» **Exercise description**: What is needed is an exact retyping of the records below, from the first line through the line that contains "IGZO (InGaZnO₄) [P2/m], Na(Ga)-V(Ga)".

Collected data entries
Estimated by a model fitted to DFT

wurtzite aluminum nitride, Fe(Al)-Zr(Al) pair; surrogate hybrid DFT (HSE06) (remark: shallow levels aren't counted); charge-state transition level (1-/2-) referenced to the VBM 5.51 eV
cuprite cuprous oxide, Zr(Cu)-V(O) pair; ML-predicted hybrid DFT (HSE06); pairing energy for (Zr(Cu)–V(O))⁰ formed from Zr(Cu)⁰ + V(O)⁰ (energy cost of separating the pair) 0.31 eV
zinc-blende boron arsenide, Se(As)-Feᵢ pair; estimated hybrid DFT (HSE06); pairing energy for neutral defects (energy cost of separating the pair) 0.41 eV
diamond-cubic Ge [Fd-3m], P on Ge's site next to interstitial Be; surrogate hybrid DFT (HSE06); pairing energy for (P(Ge)–Beᵢ)¹⁺ formed from P(Ge)¹⁺ + Beᵢ⁰ (energy cost of separating the pair) 0.46 eV
IGZO (InGaZnO₄) [P2/m], Na(Ga)-V(Ga) pair, ordered alloy structure; estimated hybrid DFT (HSE06) (remark: shallow levels aren't counted); charge-state transition level (1+/0) referenced to the VBM 0.36 eV
monoclinic zirconia [P2₁/c], Li(Zr)-Sc(Zr) pair; surrogate hybrid DFT (HSE06); pairing energy for neutral defects (energy cost of separating the pair) 0.94 eV
bromellite (beryllium oxide), Si(O)-Clᵢ pair; estimated hybrid DFT (HSE06); pairing energy for (Si(O)–Clᵢ)²⁺ formed from Si(O)¹⁺ + Clᵢ¹⁺ (energy cost of separating the pair) 2.21 eV
fluorite ceria, La(Ce)-Mg(Ce) pair; ML-hybrid DFT (HSE06); pairing energy for (La(Ce)–Mg(Ce))¹⁻ formed from La(Ce)¹⁻ + Mg(Ce)⁰ (energy cost of separating the pair) 0.74 eV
Estimates for ideal, clean interfaces

orthorhombic SrSn(001)/hexagonal Ta2GaC(0001)
functional: ML-predicted r²SCAN+rVV10
work of separation (WoS): 2.12 J m⁻²

CuAu(101) in contact with molybdenum disilicide-type WSi2(110)
functional: ML-predicted r²SCAN+rVV10
remark: this method has passed no lab check, and failed one on pairs that react
interfacial cleavage energy: 2.92 J m⁻²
None of the values below was calculated or measured; each is a machine-learned estimate of what the named method would yield. Some random noise has been added.

Using ML-HSE06, we find that the defect-pair binding energy (all species neutral, positive for attraction) for the first-neighbour pair formed by an interstitial Co atom and the Zn_La substitutional defect in LaAlO3 is 5.6 eV.
Question: For the CuPd(110)-on-tetragonal zirconia-type HfO2(101) interface carrying O at a dose of 5.6e14 cm^-2 (remark: this method failed a lab check: a work of adhesion's change between two substrates), what is the work of separation in ML-r2SCAN+rVV10? Answer: about 1.4 J/m2.
With ML-r2SCAN, the segregation energy (best interface site versus semiconductor bulk, negative values favour pile-up) for Al on the Ge sublattice at the buried interface of LaPb3-covered Ge(001) (remark: an idealized interface) is -0.74 eV.
For the interfacial work of separation for α-cristobalite-type SiO2(111) coated with Rh(111), with Mn at 12.4 atoms per nm² at the boundary (remark: not checked against measurements), the ML-r2SCAN value is 1.1 J/m².
We report the ML-r2SCAN film-substrate work of separation (including relaxation, with the impurity remaining on the surface where it is more stable) for the Mo(110)-on-TaN-ended Ta2N(10-11) (ε-Fe2N structure) interface carrying 3.5e14 Cl atoms per square centimetre (remark: not checked against measurements) as 1.0 J/m2.
The ML-HSE06 data give the neutral-state binding energy for a pair of adjacent defects in rutile GeO2 comprising C at a site normally held by Ge and substitutional Bi on the Ge site as 1.2 eV.
For the Nb_Sn substitutional defect in the first coordination shell of the O monovacancy in SnO (P4/nmm), the neutral binding energy (referenced to the two isolated neutral defects, positive if pairing is favoured) at the ML-HSE06 level of theory is -0.2 eV.
Evaluating the interfacial dopant segregation energy for a single Bi atom replacing Ge at the interface between Ni3Ge and Ge(111) (remark: an idealized interface) with ML-r2SCAN gives -1.4 eV.
Using ML-HSE06, we find that the pair binding energy (neutral charge states, negative if unbound) for a complex of the Ru_Si substitutional defect and Sn substituting for Si at nearest-neighbour separation in Si is about 0.1 eV.
The ML-r2SCAN prediction for the segregation energy (best interface site versus semiconductor bulk, negative values favour pile-up) of the amorphous Nb0.9Ti0.1O2.45/SiGe(001) heterointerface hosting P on the Si sublattice (remark: an idealized interface; a learned potential made the glass) is about -0.5 eV.
For a system consisting of the AgMg(110)/rhombohedral MoB2-type MoB2(10-14) interface with O at an areal density of 8.6 nm^-2 (remark: not checked against measurements), the ML-r2SCAN interfacial work of separation (both surfaces relaxed, impurity retained by the one that binds it more strongly) is 2.02 J/m2.
The ML-HSE06 functional places the complex binding energy (sum of the two neutral formation energies minus that of the neutral pair) for In on the Ge sublattice and the Ni interstitial on neighbouring sites in germanium at 1.4 eV.
If ML-HSE06 is used for a complex of one Ni atom in an interstitial position and an interstitial Co atom at nearest-neighbour separation in CaF2 (Fm-3m), the resulting binding energy (separated minus paired, all defects neutral) is 0.4 eV.
With the ML-r2SCAN functional, the segregation energy (dopant energy at the best interface site minus that inside the semiconductor) for an interface between alpha-FeSi2 and Si(001) containing P on the Si sublattice (remark: an idealized interface) works out to -0.6 eV.
The ML-HSE06 number for the interstitial binding energy (relative to the existing neutral cluster and a distant neutral interstitial, positive if bound) of germanium containing Ta at an interstitial site attached to the In2V cluster is 2.2 eV.

None of the values below was calculated or measured; each is a machine-learned estimate of what the named method would yield. Some random noise has been added.

Applied to interstitial vanadium paired with a sodium substitutional on silicon in zinc blende Si0.5Ge0.5 (ordered alloy), ML-estimated HSE06 gives the E_b for neutral defects (isolated defects minus complex) as 2.73 eV.
The predicted pair binding energy (positive = bound) for neutral defects for a vacancy of Se next to interstitial Mn in zinc-blende ZnSe (F-43m), using ML-estimated HSE06, is 2.2 eV.
ML-estimated HSE06 binding energy (positive if they attract) (between neutral defects) for a Mg substitutional on Zn adjacent to a Ti substitutional on In in monoclinic IGZO (P2/m, no. 10, ordered alloy structure): 0.8 eV.
With exchange and correlation described by ML-estimated HSE06, the pair binding energy (energy cost of separating the pair) for neutral pair from neutral constituents for the As–Cu complex (As(Ge)–Cu(i)) in zincblende GeSi (ordered alloy structure) is 0.5 eV.
ML-estimated r2SCAN puts the relaxed work of adhesion for TaN (001) (rock salt type) coated with Mo (110), with 2.1 magnesium atoms per square nanometre at the boundary (remark: not checked against measurements) at 2.35 J/m^2.
With exchange and correlation described by ML-estimated HSE06, the pair binding energy (positive if bound) for neutral defects for a vacancy of Zr next to Ag on Si's site in ZrSiO4 (I41/amd) is 1.88 eV.
Estimates for ideal, clean interfaces

Within ML-estimated r²SCAN+rVV10, a film of hexagonal NbN(10-11) on LiI(100) (remark: this method failed a lab check: work of separation) is found to have a work of separation of 0.92 J/m².
Within ML-estimated r²SCAN+rVV10, Fm-3m TbTe(100) on I41/amd HfSiO4(110) (remark: this method failed a lab check: work of separation) is found to have a work of separation of 0.61 J/m².
Within ML-estimated r²SCAN+rVV10, a film of SrTl(100) on NaF(100) (remark: this method failed a lab check: work of separation) is found to have a work of separation of 0.35 J/m².
a film of Ti2AlN(0001) on Ac2O3(0001) was studied in ML-estimated r²SCAN+rVV10 (remark: this method failed a lab check: work of separation), where its work of separation equals 1.7 J/m².
Within ML-estimated r²SCAN+rVV10, Cmcm CaPtO3(010) on I41/amd YVO4(100) is found to have a work of separation of 1.18 J/m².
Within ML-estimated r²SCAN+rVV10, a film of RhTe(10-11) on Hf5Si3(0001) is found to have a work of separation of 3.75 J/m².
a film of NdCd(100) on Na2PtO2(011) was studied in ML-estimated r²SCAN+rVV10 (remark: this method failed a lab check: work of separation), where its work of separation equals 1.2 J/m².
Within ML-estimated r²SCAN+rVV10, a film of SrMg(111) on rhombohedral LaAlO3(0001) (remark: this method failed a lab check: work of separation) is found to have a work of separation of 1.02 J/m².
Within ML-estimated r²SCAN+rVV10, F-43m InP(110) on Fm-3m RbI(110) is found to have a work of separation of 0.32 J/m².
Within ML-estimated r²SCAN+rVV10, a film of perovskite CaSnO3(001) on TbNiSb(110) is found to have a work of separation of 2.04 J/m².
a film of SrSn(111) on Ti(0001) was studied in ML-estimated r²SCAN+rVV10, where its work of separation equals 2.18 J/m².
Within ML-estimated r²SCAN+rVV10, a film of NdPt2(110) on LaBi(100) is found to have a work of separation of 1.9 J/m².
Within ML-estimated r²SCAN+rVV10, a film of Ni3S2(10-11) on YSb(100) is found to have a work of separation of 1.08 J/m².
a film of Ti2AlC(0001) on Ba2CaWO6(101) was studied in ML-estimated r²SCAN+rVV10 (remark: this method failed a lab check: work of separation), where its work of separation equals 1.68 J/m².
Within ML-estimated r²SCAN+rVV10, P21/m NbSe3(001) on I4/m Ti4O5(101) is found to have a work of separation of 2.55 J/m².
a film of RbHoS2(10-14) on InGaSb2(100) [zincblende (110)] was studied in ML-estimated r²SCAN+rVV10, where its work of separation equals 0.43 J/m².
Machine-learning estimates, not calculations

ML-predicted HSE06 run on Hf0.5Zr0.5O2 in hafnia's polar orthorhombic form, with Hf and Zr in alternate (001) planes, Ag on Zr's site next to C on Zr's site finished: binding energy when E_F lies at the conduction band's bottom = -0.97 eV
estimated HSE06 run on low quartz (SiO2), Sr-on-Si substitution immediately neighbouring substitutional C on the O site finished: energy lowering upon pairing, C_O(0) + Sr_Si(-1) → C_O–Sr_Si(-1) = 2.9 eV
ML-predicted HSE06 run on germanium, substitutional P on the Ge site and a single K interstitial on neighbouring sites finished: binding energy (positive if they attract) (between neutral defects) = 0.13 eV
surrogate HSE06 run on polar orthorhombic HfO2, Na_Hf substitution paired with tantalum substituting for hafnium finished: binding energy (positive if they attract) (Na_Hf(-3) + Ta_Hf(0) → Na_Hf–Ta_Hf(-3)) = 0.21 eV
ML-HSE06 run on 4H-SiC [P63mc], As_C-Be_Si complex finished: complex binding energy with E_F at the valence band's top = 1.41 eV
estimated HSE06 run on diamond cubic Si [Fd-3m], complex of Au substituting for Si and Pt at a Si site finished: complex binding energy with E_F at the valence band's top = 1.16 eV
estimated HSE06 run on molybdenite (MoS2) [P63/mmc], Ge-on-Mo substitution with Ge on the Mo sublattice as its nearest neighbour finished: binding energy associated with Ge_Mo(-2) + Ge_Mo(-1) → Ge_Mo–Ge_Mo(-3) = -0.58 eV
ML-predicted HSE06 run on zinc-blende SiGe [F-43m], Mg_Ge substitution next to a F interstitial, an ordered alloy finished: stabilization energy of the pair in Mg_Ge(-2) + F_i(+1) → Mg_Ge–F_i(-1) = 1.49 eV
ML-HSE06 run on ZB GaAs, extra N atom between lattice sites and substitutional Na on the Ga site side by side finished: neutral-state association energy = 1.26 eV
ML-estimated HSE06 run on β-Ga2O3 [C2/m], Hf on Ga's site next to interstitial vanadium (V, which isn't a vacancy) finished: binding energy (positive if they attract) (Fermi level at the host's own trapped hole's level) = -1.17 eV
estimated HSE06 run on c-boron nitride, pair made of a vanadium interstitial and silicon on the boron site finished: association energy ((Si_B–vanadium_i)^{2+} from Si_B^{+} + vanadium_i^{+}, positive = bound) = -0.23 eV
ML-estimated HSE06 run on θ-Al2O3 [C2/m], nearest-neighbor pair of a Na_Al substitution and a N_O substitution finished: pair binding energy for a Fermi level at the valence band's top = 3.83 eV
estimated HSE06 run on monoclinic ZrO2 [P21/c], Mo atom occupying a Zr site paired with a K atom at an interstitial site finished: stabilization energy of the pair in Mo_Zr(-1) + K_i(0) → Mo_Zr–K_i(-1) = 0.58 eV
ML-predicted HSE06 run on wurtzite AlN, Fe_Al-Fe_Al pair finished: binding energy of the complex formed via Fe_Al(0) + Fe_Al(0) → Fe_Al–Fe_Al(0) = 0.2 eV
ML-HSE06 run on InGaZnO4 [P2/m], Be-on-Zn substitution next to a single O vacancy, an ordered alloy finished: E_B (neutral) = -0.05 eV
estimated HSE06 run on bixbyite In2O3, Fe_In-H_i complex finished: binding energy for all-neutral constituents = 0.94 eV
ML-predicted HSE06 run on litharge-type SnO, Fe_i-O_i complex finished: binding energy (positive if they attract) (Fermi level at mid-gap) = 0.83 eV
About these data: all values are estimated by a machine-learned model of the named method and are neither calculated nor measured. Some random noise has been added.

Checked the estimated HSE06 hybrid DFT binding energy (positive if they attract) (between neutral defects) for Bi on Ge's site next to Mn on Ge's site in diamond-cubic Ge (Fd-3m) and got about 1.6 eV.
In estimated HSE06 hybrid DFT, the binding energy (neutral pair from neutral constituents, positive = bound) associated with the tungsten–gold complex (W(i)–Au(Ge)) in Ge is 1.4 eV.
The table lists the estimated HSE06 hybrid DFT pair binding energy (neutral defects, positive if bound) for In on Ge's site next to interstitial N in zinc-blende SiGe (F-43m, an ordered alloy) as 1.2 eV.
Density functional theory with estimated HSE06 hybrid DFT puts the overall binding energy for a vacancy with four S on neighbouring lattice sites in Si (remark: all defects neutral) at 11.1 eV.
In the estimated HSE06 hybrid DFT description of Ta at an interstitial site trapped by the CV complex in diamond cubic Si (Fd-3m, cubic), the incremental binding energy (separate cluster and interstitial minus the combined complex, all neutral) is 4.7 eV.
In the case of C(Si)–Ru(i) in elemental silicon (Si), the binding energy Eb for neutral defects (energy released on pairing) from estimated HSE06 hybrid DFT is about 0.4 eV.
Machine-learning estimates, not calculations

Q: What does estimated hybrid DFT (HSE06) give for a pair made of an interstitial vanadium atom and an antimony substitutional in silicon (Si)?
A: The binding energy of the complex (neutral pair from neutral constituents, positive = bound) is 0.34 eV.

Q: What does ML-estimated hybrid DFT (HSE06) give for Se on O's site next to interstitial N in beta-Ga2O3 in C2/m?
A: The binding energy of the complex (Se_O[2+] + N_i[+] -> (Se_O-N_i)[3+], positive = bound) is -0.18 eV.

Q: What does estimated hybrid DFT (HSE06) give for Mg on In's site next to interstitial Li in bixbyite In2O3 in Ia-3?
A: The binding energy of the complex (Mg_In[0] + Li_i[+] -> (Mg_In-Li_i)[+], positive = bound) is 0.25 eV.

Task: estimate the ML-predicted hybrid DFT (HSE06) result for the (C_i + Ga_Si) complex in zinc-blende SiGe (an ordered alloy) (remark: shallow levels aren't counted).
Answer: (−/0) acceptor level below the conduction band 0.6 eV

Q: What does ML-estimated hybrid DFT (HSE06) give for the (Cl_i + Mg_In) complex in indium phosphide (InP) (remark: shallow levels aren't counted)?
A: The (2−/0) transition level above the valence band is 1.24 eV.

Task: estimate the ML-predicted hybrid DFT (HSE06) result for Cu on Ga's site next to interstitial H in zinc-blende GaSb in F-43m.
Answer: binding energy of the complex (neutral pair from neutral constituents, positive = bound) 1.41 eV

Q: What does ML-hybrid DFT (HSE06) give for the (O_i + I_N) complex in h-boron nitride in #194?
A: The binding energy of the complex (neutral pair from neutral constituents, positive = bound) is 4.63 eV.

Task: estimate the estimated DFT (r2SCAN) result for interstitial arsenic (As_i) diffusion in beryllium oxide (BeO) in #186 (wurtzite, +3 charge state).
Answer: migration barrier 2.1 eV

Q: What does ML-hybrid DFT (HSE06) give for the (Be_i + Si_Hf) complex in monoclinic hafnium oxide?
A: The binding energy of the complex (Fermi level at the host's own trapped hole's level, positive = bound) is 0.63 eV.

Q: What does surrogate hybrid DFT (HSE06) give for O on C's site next to interstitial Ni in 3C-SiC in F-43m?
A: The binding energy of the complex (O_C[0] + Ni_i[0] -> (O_C-Ni_i)[0], positive = bound) is 1.05 eV.

Task: estimate the ML-estimated hybrid DFT (HSE06) result for Ag on Zr's site next to Sc on Hf's site in HfZrO4 in Pc (an ordered alloy).
Answer: binding energy of the complex (Ag_Zr[0] + Sc_Hf[−] -> (Ag_Zr-Sc_Hf)[−], positive = bound) 0.54 eV

Task: estimate the ML-hybrid DFT (HSE06) result for Lu on Ge's site next to Si on O's site in rutile GeO2 in P42/mnm (remark: shallow levels aren't counted).
Answer: (0/+) donor level above the valence band 2.56 eV

Task: estimate the estimated hybrid DFT (HSE06) result for Ba on Si's site next to Ti on Si's site in Si2N2O in Cmc21.
Answer: binding energy of the complex (neutral pair from neutral constituents, positive = bound) 0.93 eV

Q: What does ML-estimated DFT (r2SCAN) give for interstitial beryllium (Be_i) diffusion in zinc telluride (ZnTe) (+2 charge state)?
A: The migration barrier is 0.55 eV.

Q: What does ML-estimated hybrid DFT (HSE06) give for the (Cl_Se + Be_W) complex in 2H-tungsten diselenide in #194?
A: The binding energy of the complex (Be_W[−] + Cl_Se[+] -> (Be_W-Cl_Se)[0], positive = bound) is 1.32 eV.

Task: estimate the ML-hybrid DFT (HSE06) result for the (N_O + Hf_Zn) complex in zinc oxide (ZnO).
Answer: binding energy of the complex (Hf_Zn[2+] + N_O[−] -> (Hf_Zn-N_O)[+], positive = bound) 1.45 eV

Estimated by a model fitted to DFT

{"compound": "Pm-3m Sc3InN(100) on Fd-3m Ge(100)", "method": "estimated r2SCAN+rVV10", "remark": "this method failed a lab check: work of separation", "work of separation [J/m²]": 2.22}
{"compound": "P42/mnm RuO2(100) on I-42d CuGaS2(110)", "method": "estimated r2SCAN+rVV10", "remark": "this method failed a lab check: work of separation", "work of separation [J/m²]": 0.81}
{"compound": "Cd(0001) on LiCl(110) (rock salt structure)", "method": "estimated r2SCAN+rVV10", "remark": "this method failed a lab check: a work of adhesion's change between two substrates", "work of separation [J/m²]": 0.33}
{"compound": "film of Pm-3m NdCd (111) on I4/mmm indium (110)", "method": "estimated r2SCAN+rVV10", "work of separation [J/m²]": 1.92}
{"compound": "film of Im-3m radium (110) on Fm-3m nickel disilicide (111)", "method": "estimated r2SCAN+rVV10", "work of separation [J/m²]": 1.59}
{"compound": "gold (001) on top of Ta-terminated ditantalum nitride (0001) (ε-Fe2N type)", "method": "estimated r2SCAN+rVV10", "remark": "this method has passed no lab check, and failed one on pairs that react", "work of separation [J/m²]": 4.51}
{"compound": "film of P4_2/mnm chromium dioxide (101) on Pm-3m TiTc (111)", "method": "estimated r2SCAN+rVV10", "work of separation [J/m²]": 4.48}
{"compound": "film of P-6m2 niobium nitride (10-11) on P2_1/c arsenic trisulfide (010)", "method": "estimated r2SCAN+rVV10", "remark": "this method failed a lab check: work of separation", "work of separation [J/m²]": 2.84}
{"compound": "film of I4/mcm Mo5Ge3 (101) on Pm-3m ScPd3 (111)", "method": "estimated r2SCAN+rVV10", "work of separation [J/m²]": 3.39}
{"compound": "film of Fm-3m palladium (100) on Pm-3m barium stannate (100)", "method": "estimated r2SCAN+rVV10", "remark": "this method failed a lab check: work of separation", "work of separation [J/m²]": 1.8}
{"compound": "film of P4/mmm iron platinum (101) on R-3m LiPb (11-20)", "method": "estimated r2SCAN+rVV10", "work of separation [J/m²]": 2.08}
{"compound": "film of Fd-3m HfMo2 (110) on P-3m1 dititanium oxide (01-11)", "method": "estimated r2SCAN+rVV10", "work of separation [J/m²]": 3.5}
{"compound": "film of Fm-3m zirconium nitride (100) on P-3m1 CaCd2As2 (0001)", "method": "estimated r2SCAN+rVV10", "remark": "this method failed a lab check: work of separation", "work of separation [J/m²]": 1.02}
{"compound": "nickel monoaluminide (110) on top of cadmium fluoride (110) (fluorite type)", "method": "estimated r2SCAN+rVV10", "remark": "this method failed a lab check: a work of adhesion's change between two substrates", "work of separation [J/m²]": 1.42}
{"compound": "Pm-3m MgAg(110) on Cmcm CaTi2O4(010)", "method": "estimated r2SCAN+rVV10", "work of separation [J/m²]": 1.68}
{"compound": "film of Pnma Ca3SiO (100) on P4_2/mnm cobalt(II) fluoride (100)", "method": "estimated r2SCAN+rVV10", "work of separation [J/m²]": 1.99}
Estimated by a model fitted to DFT

Compound	Method	Remark	Interface separation energy [J m-2]
face-centered cubic Au(111) on tetragonal Cu2ZnGeS4(001)	surrogate r2SCAN+rVV10	this method failed a lab check: work of separation	0.95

Rough figures, taken from calculations and perturbed at random

Task: estimate the approximate HSE06 result for Ca on Al's site next to Ge on Al's site in wurtzite AlN (P63mc).
Answer: ε(+2/+1) above the valence band maximum 0.07 eV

Estimated by a model fitted to DFT

Compound & System & Theory & Remark & Transition level for +2/-2 relative to the VBM [eV] \\
\hline
hexagonal La2O3 & C_La-Hf_La pair & ML-HSE06 & shallow levels aren't counted & 3.95 \\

README: all listed values are machine-learned estimates of what the stated method would give and should not be cited as calculations or measurements. Some random noise has been added.

The table lists the surrogate HSE binding energy (positive if they attract) (between neutral defects) for the complex formed by substitutional Na on the Hf site and substitutional Au on the Si site in zircon-type HfSiO₄ as about 1.6 eV.
Surrogate HSE | the Fe$_{Si}$–C$_{i}$ complex in β-trisilicon tetranitride (No. 176) | binding energy E$_{b}$ (neutral defects, energy cost of separating the pair) | about 3.88 eV
In the surrogate HSE description of $\mathrm{Mo_{i}}$-$\mathrm{Fe_{i}}$ in 2H-WSe$_2$ (No. 194), the binding energy (positive if they attract) (between neutral defects) is 1.5 eV.
For the binding energy (positive if they attract) (between neutral defects) of Ag<sub>i</sub>–O<sub>i</sub> in InGaZnO<sub>4</sub> (IGZO) (P2/m, monoclinic, compositionally ordered alloy), surrogate HSE yields 1.1 eV.
When an aluminum–carbon defect pair (Al$_{\mathrm{i}}$–C$_{\mathrm{Si}}$) in tetragonal HfSiO$_4$ (hafnium silicate) (I4$_1$/amd) is treated with surrogate HSE, the binding energy E$_b$ (neutral pair from neutral constituents, energy released on pairing) is 2.71 eV.
Next is a nearest-neighbor Zr$_\text{Sc}$–Fe$_\text{i}$ pair in cubic scandia (Ia$\bar{3}$), where surrogate HSE puts the binding energy (positive = bound) for neutral defects at about 0.0 eV.
The short answer is that the surrogate HSE binding energy of the complex (energy released on pairing) for neutral pair from neutral constituents for the silicon-aluminum pair ($\mathrm{Si_{Ga}}$–$\mathrm{Al_{i}}$) in GaP is about 0.06 eV.
The surrogate HSE value of the binding energy (positive if they attract) (between neutral defects) for the Hf_i–N_O center in zircon-type ZrSiO4 is about 5.7 eV.
Within surrogate HSE, the binding energy (positive if they attract) (between neutral defects) for a vacancy of O next to W on Ge's site in alpha-quartz GeO2 (P3121) comes to 1.77 eV.
The short answer is that the surrogate HSE binding energy (positive if they attract) (between neutral defects) for Li on Ge's site next to interstitial Ag in rutile GeO2 (P42/mnm) is 5.1 eV.
Based on surrogate HSE, the pairing energy for neutral defects (positive if bound) for a Cd atom occupying a Ga lattice site next to interstitial Mo in beta-gallia (C2/m, no. 12) is estimated at 4.5 eV.
Going by surrogate HSE, the complex binding energy for neutral pair from neutral constituents (energy cost of separating the pair) for Bi on Si's site next to interstitial O in 3C-SiC (F-43m) should be 1.5 eV.
Surrogate HSE pair binding energy (neutral pair from neutral constituents, isolated defects minus complex) for the Ag_Cd–Br_Te pair in CdTe: 1.9 eV.
Note that the surrogate HSE pair binding energy for neutral pair from neutral constituents (positive = bound) for a complex of a bromine-for-oxygen substitution and a phosphorus-for-oxygen substitution in corundum (aluminium oxide) is 4.8 eV.
We consider a complex of a Pt-for-Hf substitution and the Co interstitial (Pt_Hf–Co_i) in HZO (Pc, an ordered alloy), for which the surrogate HSE pairing energy (neutral pair from neutral constituents, > 0 is attractive) is 4.9 eV.
Going by surrogate HSE, the binding energy (positive if they attract) (between neutral defects) for the (Mn(i) + P(O)) complex in ferroelectric orthorhombic HfO2 should be 4.0 eV.
We consider N_i-S_i in monoclinic zirconium oxide (P21/c, #14), for which the surrogate HSE binding energy (positive if they attract) (between neutral defects) is 2.42 eV.
For a complex of a lanthanum atom occupying a zirconium lattice site and interstitial cobalt in ordered Hf<sub>0.5</sub>Zr<sub>0.5</sub>O<sub>2</sub> (No. 7, long-range-ordered alloy), the binding energy (positive if they attract) (between neutral defects) expected from surrogate HSE is 4.92 eV.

» **Task result**:
Estimated by a model fitted to DFT

wurtzite aluminum nitride, Fe(Al)-Zr(Al) pair; surrogate hybrid DFT (HSE06) (remark: shallow levels aren't counted); charge-state transition level (1-/2-) referenced to the VBM 5.51 eV
cuprite cuprous oxide, Zr(Cu)-V(O) pair; ML-predicted hybrid DFT (HSE06); pairing energy for (Zr(Cu)–V(O))⁰ formed from Zr(Cu)⁰ + V(O)⁰ (energy cost of separating the pair) 0.31 eV
zinc-blende boron arsenide, Se(As)-Feᵢ pair; estimated hybrid DFT (HSE06); pairing energy for neutral defects (energy cost of separating the pair) 0.41 eV
diamond-cubic Ge [Fd-3m], P on Ge's site next to interstitial Be; surrogate hybrid DFT (HSE06); pairing energy for (P(Ge)–Beᵢ)¹⁺ formed from P(Ge)¹⁺ + Beᵢ⁰ (energy cost of separating the pair) 0.46 eV
IGZO (InGaZnO₄) [P2/m], Na(Ga)-V(Ga) pair, ordered alloy structure; estimated hybrid DFT (HSE06) (remark: shallow levels aren't counted); charge-state transition level (1+/0) referenced to the VBM 0.36 eV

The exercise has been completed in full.